* _TASK DETAILS_:
With the line containing "gas-phase dissociative ionization" as the start and the line containing "wurtzite GaN alloyed" as the end, transcribe that span of the entries below exactly, including both.
===============
Computed values

Formula & Case & Method & Remark & Result \\
\hline
gaseous hexacarbonylchromium (Cr(CO)6) & O atom (bonded to C; one of 6 alike), isolated molecule & r2SCAN on r2SCAN+rVV10 geometries & - & ground-state Bader charge of O -1.14 e; Bader charge on O in the core-hole state, including the charge of the hole -0.67 e \\
a free-standing (001) film of 6 cation layers cut from monoclinic (P21/c) ZrO2 & with 3 H2O taken up on each face per 27 Å² cell & HSE06 on r2SCAN+rVV10 geometries & not checked against measurements & excess energy over the bulk monoclinic (P21/c) polymorph and free H$_2$O molecules at 0 K -69.5 meV per cation \\
isolated Rh atom on substrate-free 1T-PtSe$_2$ single layer with a cross-layer Se vacancy pair on nearest-neighbour top and bottom sites & at the site where it adsorbs & r2SCAN+rVV10 & this method missed its lab check & absolute out-of-plane displacement from the sheet mid-plane 1.35 Å \\
bare Ru(0001) & band of the C-H stretch of CH3 bonded to N (the 3rd highest in wavenumber of 5 such; one mode per cell) at the reacting site after the step Hf(NMe2)4 → Hf(NMe2)3* + NMe2*, 1.0 nm² cell & r2SCAN+rVV10 & the product may have lower forms & mean internuclear distance r of the bonds taking part in the stretch 1.105 Å; Cartesian force constant of the bonded pair projected onto the bond axis 26.6 eV/Å² \\
gas-phase reaction [Ca(OtBu)2]2 → 2 Ca(OtBu)2 & - & a collision-limit estimate on ωB97M-V//PBE0-D3(BJ) & not checked against measurements & upper limit of log10 k∞ (k∞ in s⁻¹) at 200 °C -6.8; upper limit of log10 k∞ (k∞ in s⁻¹) at 300 °C -1.7; upper limit of log10 k∞ (k∞ in s⁻¹) at 400 °C 1.8 \\
(001) facet of SnF$_4$ & reaction Sn(py)* + 4 F* → Sn vacancy + SnF4(py)(g) (py = pyridine) at a top Sn atom (originally bonded to 6 F), surface area of 1.65 nm² per cell & rev-vdW-DF2//r2SCAN+rVV10 & not checked against measurements & desorption energy of the etching product 3.97 eV \\
gas-phase dissociative ionization e⁻ + HfCp2F2 → HfCp2F + F⁺ + 2 e⁻ & - & ωB97M-V//ωB97X-D3(BJ) & not checked against measurements & thermodynamic energy threshold E$_{thr}$ at 0 K 23.71 eV \\
a-Si$_3$N$_4$ with an areal density of 4.3 per nm² for NH$_2$ and 4.3 per nm² for NH & reaction Mo(CO)6 → MoC6O6(NH2)* (in which the surface's Si-N bond parts, with what it took from the surface in brackets) at a full inhibitor layer of butylamine (bound by BuNH2 → C4H11N*; 1.7 per nm²), in-plane cell area 1.16 nm², pressure of the gas 10 Pa & transition-state theory on rev-vdW-DF2//r2SCAN+rVV10 & not checked against measurements; its edge-sharing tetrahedra may be unusually reactive; one patch of a glass that a learned potential made; the product can fall back, so it assumes a further step that takes 1 s; the slab has a lower form; with estimated vibrations & log10 of the site-normalized net reaction rate in s⁻¹ at 150 °C, with competing channels neglected -10.8; log10 of the site-normalized net reaction rate in s⁻¹ at 250 °C, with competing channels neglected -9.4; log10 of the site-normalized net reaction rate in s⁻¹ at 350 °C, with competing channels neglected -9.6 \\
wurtzite GaN alloyed with Zn and Sn at 4.17% and 4.17% of the cation sites, respectively & zero stress, one Ga$_{44}$Zn$_2$Sn$_2$N$_{48}$ special quasirandom structure (SQS), single-domain & r2SCAN+rVV10 & not checked against measurements & C11 353 GPa; C12 135 GPa; C13 98 GPa; C33 389 GPa; C44 93 GPa \\
amorphous In-Ga-Zn-O (In:Ga:Zn = 1:3:6) & In atom (bonded to 5 O at 2.05 to 2.19 Å), quenched structure 1, no defects & r2SCAN with semicore states & such values missed their lab check, which had only other elements; a learned potential made the glass & ¹¹⁵In quadrupolar coupling constant C_Q -214 MHz \\
bare Cu(111) & reaction [C2H4S]H* + RuO4 → [C2H4S]ORuO2(OH)* at a full inhibitor layer of ethanethiol (bound by EtSH → C2H5S* + ½ H2; 6.1 per nm²), 1.48 nm² cell & r2SCAN+rVV10 & not checked against measurements; the adsorbed precursor is ionized, so this holds only at about one per cell & activation barrier from the adsorbed state 1.08 eV \\
gaseous Rh(NH2)(chd) & name: amido(1,3-cyclohexadiene)rhodium & ωB97M-V//ωB97X-D3(BJ) & - & contribution of rhodium 4d atomic orbitals to the molecular orbital holding the excess electron in the relaxed anion 50 %; contribution of carbon 2p atomic orbitals to the molecular orbital holding the excess electron in the relaxed anion 31 %; contribution of rhodium 5s atomic orbitals to the molecular orbital holding the excess electron in the relaxed anion 7 %; excess-electron MO fraction outside the free atoms' occupied AO shells (optimized anion) 5 %; rms radius of the anion orbital holding the extra electron after geometry relaxation 1.9 Å \\
amorphous HfO2 with 6.7 OH per nm² & reaction Hf(OtBu)4 → Hf(OtBu)3* + OtBu* (Hf(OtBu)4 = tetrakis(tert-butoxo)hafnium), 2.39 nm² cell, gas at 10 Pa & transition-state theory on HSE06-D3(BJ)//r2SCAN+rVV10 & r2SCAN+rVV10 missed its lab check on sticking probabilities; a higher saddle may lie on the way; an approximate top, which may be no true saddle; one patch of a glass that a learned potential made; with estimated vibrations & log10[k(250 °C)/s⁻¹] for the adsorbed precursor state reacting 3.2 \\
amorphous In-Ga-Zn-O (In:Ga:Zn = 1:2:1) & Ga atom (bonded to 5 O at 1.86 to 2.06 Å), quenched structure 1, no defects & DFT (r2SCAN) & such values missed their lab check; a learned potential made the glass & ⁷¹Ga QCC (C_Q) -11.2 MHz; quadrupole asymmetry parameter η 0.74 \\
isolated neutral Sr–Ru atom pair & CM-frame energies, classical scattering off the repulsive wall of the lowest electronic state found & scalar-relativistic PBE0 & not checked against measurements & transport cross-section σ$_{tr}$ at E = 100 eV 4.53 Å²; transport cross-section σ$_{tr}$ at E = 300 eV 3.00 Å²; transport cross-section σ$_{tr}$ at E = 1000 eV 1.70 Å²; transport cross-section σ$_{tr}$ at E = 3000 eV 0.887 Å² \\
InGaZnO$_4$ in the amorphous state & O atom (bonded to 3 In and 1 Zn at 2.06 to 2.41 Å), quenched structure 1, no defects & HSE06 on r2SCAN geometries & such values missed their lab check; a learned potential made the glass; the sign means little, as η is near 1 & nuclear quadrupole coupling constant C_Q of ¹⁷O -2.29 MHz \\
===============
* _EXPECTED ANSWER_:
gas-phase dissociative ionization e⁻ + HfCp2F2 → HfCp2F + F⁺ + 2 e⁻ & - & ωB97M-V//ωB97X-D3(BJ) & not checked against measurements & thermodynamic energy threshold E$_{thr}$ at 0 K 23.71 eV \\
a-Si$_3$N$_4$ with an areal density of 4.3 per nm² for NH$_2$ and 4.3 per nm² for NH & reaction Mo(CO)6 → MoC6O6(NH2)* (in which the surface's Si-N bond parts, with what it took from the surface in brackets) at a full inhibitor layer of butylamine (bound by BuNH2 → C4H11N*; 1.7 per nm²), in-plane cell area 1.16 nm², pressure of the gas 10 Pa & transition-state theory on rev-vdW-DF2//r2SCAN+rVV10 & not checked against measurements; its edge-sharing tetrahedra may be unusually reactive; one patch of a glass that a learned potential made; the product can fall back, so it assumes a further step that takes 1 s; the slab has a lower form; with estimated vibrations & log10 of the site-normalized net reaction rate in s⁻¹ at 150 °C, with competing channels neglected -10.8; log10 of the site-normalized net reaction rate in s⁻¹ at 250 °C, with competing channels neglected -9.4; log10 of the site-normalized net reaction rate in s⁻¹ at 350 °C, with competing channels neglected -9.6 \\
wurtzite GaN alloyed with Zn and Sn at 4.17% and 4.17% of the cation sites, respectively & zero stress, one Ga$_{44}$Zn$_2$Sn$_2$N$_{48}$ special quasirandom structure (SQS), single-domain & r2SCAN+rVV10 & not checked against measurements & C11 353 GPa; C12 135 GPa; C13 98 GPa; C33 389 GPa; C44 93 GPa \\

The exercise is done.